Instructions for the task: Write out the data below exactly, from its first line to the line containing "PET-MAD-S 1.6+D3(BJ) (machine-learned", that line included.

(Dataset entries)
Calculated properties

SevenNet-0 (machine-learned potential) predicts that RhIrO4 (space group Cmmm, No. 65) (remark: without LO-TO splitting) has a highest zone-center phonon frequency of 675 cm⁻¹.
DFT-PBEsol predicts that Sn2GeSi (space group R3m, No. 160) (remark: without LO-TO splitting) has a highest zone-center phonon frequency of 329 cm⁻¹.
PET-OMAD-S (machine-learned potential) predicts that HfNbN2 (space group P-6m2, No. 187) (remark: without LO-TO splitting) has a highest zone-center phonon frequency of 621 cm⁻¹.
SevenNet-0 (machine-learned potential) gives VMo2GeSi5 (space group Cm, No. 8) (remark: without LO-TO splitting) a highest zone-center phonon frequency of 339 cm⁻¹.
PBE+D3 predicts that GaAl4As5 (space group Imm2, No. 44) (remark: without LO-TO splitting) has a highest zone-center phonon frequency of 362 cm⁻¹.
PET-MAD-S 1.6+D3(BJ) (machine-learned potential) predicts that InGaSSe (space group Cm, No. 8) (remark: without LO-TO splitting) has a highest zone-center phonon frequency of 337 cm⁻¹.
PET-OMat-S+D3(BJ) (machine-learned potential) gives In2GaSe3 (space group Cm, No. 8) (remark: without LO-TO splitting) a highest zone-center phonon frequency of 279 cm⁻¹.
PET-OMAD-S (machine-learned potential) predicts that WMoGe2Si2 (space group Amm2) (remark: without LO-TO splitting) has a highest zone-center phonon frequency of 362 cm⁻¹.
MACE-MPA-0 (machine-learned potential) predicts that W3MoSi8 (space group Cmmm, No. 65) (remark: without LO-TO splitting) has a highest zone-center phonon frequency of 400 cm⁻¹.
Stillinger-Weber (force field) gives Cd4ZnS2Se3 (space group Imm2, No. 44) (remark: without LO-TO splitting) a highest zone-center phonon frequency of 415 cm⁻¹.
PBE+D4 gives In2TeSe (space group R3m, No. 160) (remark: without LO-TO splitting) a highest zone-center phonon frequency of 208 cm⁻¹.
SevenNet-0 (machine-learned potential) predicts that Co2AsSb (space group Cm) (remark: without LO-TO splitting) has a highest zone-center phonon frequency of 273 cm⁻¹.
PET-OMAD-S (machine-learned potential) gives Nb2SiC (space group P4/mmm, No. 123) (remark: without LO-TO splitting) a highest zone-center phonon frequency of 500 cm⁻¹.
DFT (LDA) predicts that InAlO3 (space group R3c, No. 161) (remark: without LO-TO splitting) has a highest zone-center phonon frequency of 695 cm⁻¹.
DFT-r2SCAN predicts that Sc2S2Se (space group I-4m2, No. 119) (remark: without LO-TO splitting) has a highest zone-center phonon frequency of 379 cm⁻¹.
PET-MAD-S 1.6 (machine-learned potential) predicts that YScInN3 (space group Imm2, No. 44) (remark: without LO-TO splitting) has a highest zone-center phonon frequency of 537 cm⁻¹.
MACE-MPA-0 (machine-learned potential) predicts that Pd2Ni3 (space group Immm, No. 71) (remark: without LO-TO splitting) has a highest zone-center phonon frequency of 226 cm⁻¹.
DFT-PBEsol gives Ga2AlPAs2 (space group I-4m2, No. 119) (remark: without LO-TO splitting) a highest zone-center phonon frequency of 387 cm⁻¹.
DFT-r2SCAN predicts that TaWMo2 (space group Cmm2, No. 35) (remark: without LO-TO splitting) has a highest zone-center phonon frequency of 250 cm⁻¹.
MACE-MPA-0+D3(BJ) (machine-learned potential) gives Hf2ZrS6 (space group C2/m, No. 12) (remark: without LO-TO splitting) a highest zone-center phonon frequency of 333 cm⁻¹.
MEAM (force field) gives Co6Pd (space group C2/m, No. 12) (remark: without LO-TO splitting) a highest zone-center phonon frequency of 334 cm⁻¹.
EAM (force field) gives AgAl6 (space group R-3, No. 148) (remark: without LO-TO splitting) a highest zone-center phonon frequency of 270 cm⁻¹.
PET-OMat-S (machine-learned potential) predicts that MnFe2 (space group Fmmm, No. 69) (remark: without LO-TO splitting) has a highest zone-center phonon frequency of 278 cm⁻¹.
PET-OMAD-S (machine-learned potential) predicts that Zr3Ti2VC6 (space group C2/m, No. 12) (remark: without LO-TO splitting) has a highest zone-center phonon frequency of 698 cm⁻¹.
SevenNet-0 (machine-learned potential) predicts that CaSc2CO2 (space group I4/mmm) (remark: without LO-TO splitting) has a highest zone-center phonon frequency of 640 cm⁻¹.
PET-OMAD-S (machine-learned potential) predicts that Li4Ag2PbBi (space group R3m, No. 160) (remark: without LO-TO splitting) has a highest zone-center phonon frequency of 310 cm⁻¹.
DFT-PBEsol predicts that RuIrO4 (space group Cmmm, No. 65) (remark: without LO-TO splitting) has a highest zone-center phonon frequency of 722 cm⁻¹.
PET-OMAD-S (machine-learned potential) gives TiNbSi2 (space group Cmmm, No. 65) (remark: without LO-TO splitting) a highest zone-center phonon frequency of 388 cm⁻¹.
EAM (force field) gives Ti3Mo4 (space group C2/m, No. 12) (remark: without LO-TO splitting) a highest zone-center phonon frequency of 302 cm⁻¹.
PET-OMat-S (machine-learned potential) predicts that AuGaAl (space group F-43m) (remark: without LO-TO splitting) has a highest zone-center phonon frequency of 207 cm⁻¹.
PET-OMat-S (machine-learned potential) predicts that FeCo2Ni (space group I-4m2) (remark: without LO-TO splitting) has a highest zone-center phonon frequency of 271 cm⁻¹.
MACE-MPA-0 (machine-learned potential) gives Mg2PtAg (space group P4/mmm, No. 123) (remark: without LO-TO splitting) a highest zone-center phonon frequency of 256 cm⁻¹.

Exercise result:
Calculated properties

SevenNet-0 (machine-learned potential) predicts that RhIrO4 (space group Cmmm, No. 65) (remark: without LO-TO splitting) has a highest zone-center phonon frequency of 675 cm⁻¹.
DFT-PBEsol predicts that Sn2GeSi (space group R3m, No. 160) (remark: without LO-TO splitting) has a highest zone-center phonon frequency of 329 cm⁻¹.
PET-OMAD-S (machine-learned potential) predicts that HfNbN2 (space group P-6m2, No. 187) (remark: without LO-TO splitting) has a highest zone-center phonon frequency of 621 cm⁻¹.
SevenNet-0 (machine-learned potential) gives VMo2GeSi5 (space group Cm, No. 8) (remark: without LO-TO splitting) a highest zone-center phonon frequency of 339 cm⁻¹.
PBE+D3 predicts that GaAl4As5 (space group Imm2, No. 44) (remark: without LO-TO splitting) has a highest zone-center phonon frequency of 362 cm⁻¹.
PET-MAD-S 1.6+D3(BJ) (machine-learned potential) predicts that InGaSSe (space group Cm, No. 8) (remark: without LO-TO splitting) has a highest zone-center phonon frequency of 337 cm⁻¹.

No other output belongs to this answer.